> Exercise requirements
Set down every record below exactly as it stands.

> Supplied information
-=-=-

Surrogate-model predictions

estimated r²SCAN+rVV10 run on CdCN2(01-12)/tetragonal ZrO2(001) finished: work of separation = 1.1 J/m²
estimated r²SCAN+rVV10 run on VRh3(100)/Hf5Te4(110) finished: work of separation = 2.61 J/m²
estimated r²SCAN+rVV10 run on Fm-3m Au(110) on Pnnm PtGe2(101) finished: work of separation = 2.02 J/m²
estimated r²SCAN+rVV10 run on Yb3Si5(10-11)/Zr2InN(10-10) finished: work of separation = 1.71 J/m²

-=-=-

> Answer below
Surrogate-model predictions

estimated r²SCAN+rVV10 run on CdCN2(01-12)/tetragonal ZrO2(001) finished: work of separation = 1.1 J/m²
estimated r²SCAN+rVV10 run on VRh3(100)/Hf5Te4(110) finished: work of separation = 2.61 J/m²
estimated r²SCAN+rVV10 run on Fm-3m Au(110) on Pnnm PtGe2(101) finished: work of separation = 2.02 J/m²
estimated r²SCAN+rVV10 run on Yb3Si5(10-11)/Zr2InN(10-10) finished: work of separation = 1.71 J/m²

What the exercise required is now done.